**Exercise details**
Each line of the entries that mentions the string "interatomic" needs to be reported.

[Records excerpted from a collection]
· · ·
Simulation summary

Q: What does DFT-HSE06 give for S substituting for O (next to 2 Ga and 1 Ge) in alpha-Ga4GeO8 (C2/m) (12.5% S)?
A: The lattice constant a is 12.39 Å, the cell length b is 3.085 Å, the c-axis lattice parameter is 9.333 Å, the mean dopant–neighbour distance over the 3 closest atoms is 2.288 Å and the volumetric strain based on volume per atom is 8.959 %.

Q: What does DFT-r2SCAN give for selenium at the silicon position (site 1 of 2) in alpha-trisilicon tetranitride (P31c, #159) (1 out of 12)?
A: The lattice constant a is 7.822 Å, the c-axis lattice parameter is 5.688 Å, the mean dopant–neighbour distance over the 4 closest atoms is 1.959 Å and the volumetric strain based on volume per atom is 3.369 %.

Task: estimate the DFT-r2SCAN result for iron at the ruthenium position (next to 8 Al) in TiTa₂Ru₅Al₂ (P4/mmm, #123) (10% Fe doping).
Answer: lattice constant a 3.081 Å, c-axis lattice parameter 15.19 Å, mean dopant–neighbour distance over the 8 closest atoms 2.557 Å and volumetric strain based on volume per atom -0.985 %

Task: estimate the rVV10 result for Cr₂MoS₂Se₄ (P3m1, #156).
Answer: lattice constant a 3.236 Å, c-axis lattice parameter 19.57 Å, crystal density 5.426 g/cm3, average nearest-neighbor distance ⟨d_NN⟩ 2.448 Å and Mo–neighbour distance averaged over the 6 closest atoms 2.441 Å

Task: estimate the DFT-r2SCAN result for bismuth at the sulfur position in chalcopyrite copper indium disulfide (1 out of 16).
Answer: lattice constant a 5.558 Å, c-axis lattice parameter 11.28 Å, mean dopant–neighbour distance over the 4 closest atoms 2.709 Å and volumetric strain based on volume per atom 2.703 %

Task: estimate the DFT-r2SCAN result for bismuth at the antimony position in Pd₅Cu₂Sb (Fmmm, #69) (1 out of 4).
Answer: lattice constant a 9.270 Å, cell length b 9.281 Å, c-axis lattice parameter 11.32 Å, mean dopant–neighbour distance over the 10 closest atoms 2.797 Å and volumetric strain based on volume per atom 0.897 %

Task: estimate the DFT-r2SCAN result for boron at the carbon position in TiMnGaC (P-6m2, #187) (1 out of 8).
Answer: lattice constant a 2.996 Å, c-axis lattice parameter 12.78 Å, mean dopant–neighbour distance over the 6 closest atoms 2.095 Å and volumetric strain based on volume per atom 0.655 %

Q: What does DFT-r2SCAN give for VNi14Ga (P4/mmm) (remark: doubtful)?
A: The lattice constant a is 4.962 Å and the c-axis lattice parameter is 6.990 Å.

Task: estimate the DFT-r2SCAN result for P substituting for As in Na3AlAs2 (Ibam) (1 in 16).
Answer: lattice constant a 6.923 Å, cell length b 13.53 Å, c-axis lattice parameter 6.159 Å, mean dopant–neighbour distance over the 2 closest atoms 2.407 Å and volumetric strain based on volume per atom -0.466 %

Q: What does DFT-r2SCAN give for MgSc2Zn (P4/mmm)?
A: The lattice constant a is 3.393 Å and the c-axis lattice parameter is 7.271 Å.

Q: What does DFT-r2SCAN give for ordered Sc₀.₁₂₅Ga₀.₆₂₅Al₀.₂₅N (Cm, #8)?
A: The lattice constant a is 21.39 Å, the cell length b is 3.201 Å and the c-axis lattice parameter is 5.560 Å.

Task: estimate the DFT-r2SCAN result for germanium at the aluminum position (site 2 of 2) in Ga₄Al₂BP₇ (R3m, #160) (1 out of 6).
Answer: lattice constant a 3.782 Å, c-axis lattice parameter 64.95 Å, mean dopant–neighbour distance over the 4 closest atoms 2.358 Å and volumetric strain based on volume per atom 0.051 %

Q: What does DFT-r2SCAN give for zinc at the aluminum position in A15 Mo₃Al (1 out of 8)?
A: The lattice constant a is 4.943 Å, the mean dopant–neighbour distance over the 12 closest atoms is 2.760 Å and the volumetric strain based on volume per atom is -0.167 %.

Task: estimate the DFT-r2SCAN result for nickel at the zinc position (site 1 of 4) in ordered Cd₀.₁₂₅Zn₀.₈₇₅O (Amm2, #38) (1 out of 14).
Answer: lattice constant a 6.653 Å, cell length b 7.738 Å, c-axis lattice parameter 7.947 Å, mean dopant–neighbour distance over the 4 closest atoms 1.970 Å and volumetric strain based on volume per atom -0.374 %

Task: estimate the DFT-PBEsol result for nickel at the cobalt position (next to 4 Co, 4 Cu and 4 Fe) in Fe₂Co₃Cu₃ (P-4m2, #115) (8.33% Ni doping).
Answer: lattice constant a 3.555 Å, c-axis lattice parameter 6.938 Å, mean dopant–neighbour distance over the 12 closest atoms 2.487 Å and volumetric strain based on volume per atom 0.029 %

Q: What does DFT-r2SCAN give for Hf5TiC6 (P4/mmm)?
A: The lattice constant a is 3.254 Å and the c-axis lattice parameter is 13.76 Å.

Task: estimate the DFT-r2SCAN result for La₃YPt₈ (Cm, #8).
Answer: lattice constant a 9.530 Å, cell length b 5.501 Å and c-axis lattice parameter 9.527 Å

Q: What does DFT-r2SCAN give for scandium at the tantalum position in ZrTa₄ (I4/m, #87) (1 out of 20)?
A: The lattice constant a is 7.566 Å, the c-axis lattice parameter is 3.348 Å, the mean dopant–neighbour distance over the 14 closest atoms is 3.157 Å and the volumetric strain based on volume per atom is 0.950 %.

Q: What does DFT-r2SCAN give for Mg₂ScCu (I4/mmm, #139)?
A: The lattice constant a is 4.469 Å, the c-axis lattice parameter is 15.64 Å, the crystal density is 3.340 g/cm3, the average nearest-neighbor distance ⟨d_NN⟩ is 2.836 Å and the shortest interatomic distance is 2.715 Å.

Task: estimate the DFT-r2SCAN result for gallium at the copper position (site 2 of 2) in famatinite Cu₃SbS₄ (I-42m, #121) (1 out of 12).
Answer: lattice constant a 5.421 Å, c-axis lattice parameter 10.79 Å, mean dopant–neighbour distance over the 4 closest atoms 2.314 Å and volumetric strain based on volume per atom 2.381 %

Q: What does DFT-r2SCAN give for ordered Cd₀.₆Zn₀.₄S₀.₈Te₀.₂ (Imm2, #44)?
A: The lattice constant a is 4.091 Å, the cell length b is 4.131 Å and the c-axis lattice parameter is 29.20 Å.

Q: What does DFT-r2SCAN give for manganese at the titanium position (next to 5 C and 1 N) in TiNbCN (C2/m, #12) (1 out of 12)?
A: The lattice constant a is 9.765 Å, the cell length b is 4.362 Å, the c-axis lattice parameter is 8.770 Å, the mean dopant–neighbour distance over the 6 closest atoms is 2.198 Å and the volumetric strain based on volume per atom is -0.043 %.

Task: estimate the DFT-HSE06 result for Cs₂PdH₄ (P4₂/mnm, #136).
Answer: lattice constant a 6.211 Å, c-axis lattice parameter 9.037 Å, crystal density 3.585 g/cm3, average nearest-neighbor distance ⟨d_NN⟩ 2.082 Å and shortest interatomic distance 1.648 Å

Q: What does DFT-r2SCAN give for Sc₄HfRu (P4/mmm, #123)?
A: The lattice constant a is 3.231 Å and the c-axis lattice parameter is 12.59 Å.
· · ·
**Exercise result**
A: The lattice constant a is 4.469 Å, the c-axis lattice parameter is 15.64 Å, the crystal density is 3.340 g/cm3, the average nearest-neighbor distance ⟨d_NN⟩ is 2.836 Å and the shortest interatomic distance is 2.715 Å.
Answer: lattice constant a 6.211 Å, c-axis lattice parameter 9.037 Å, crystal density 3.585 g/cm3, average nearest-neighbor distance ⟨d_NN⟩ 2.082 Å and shortest interatomic distance 1.648 Å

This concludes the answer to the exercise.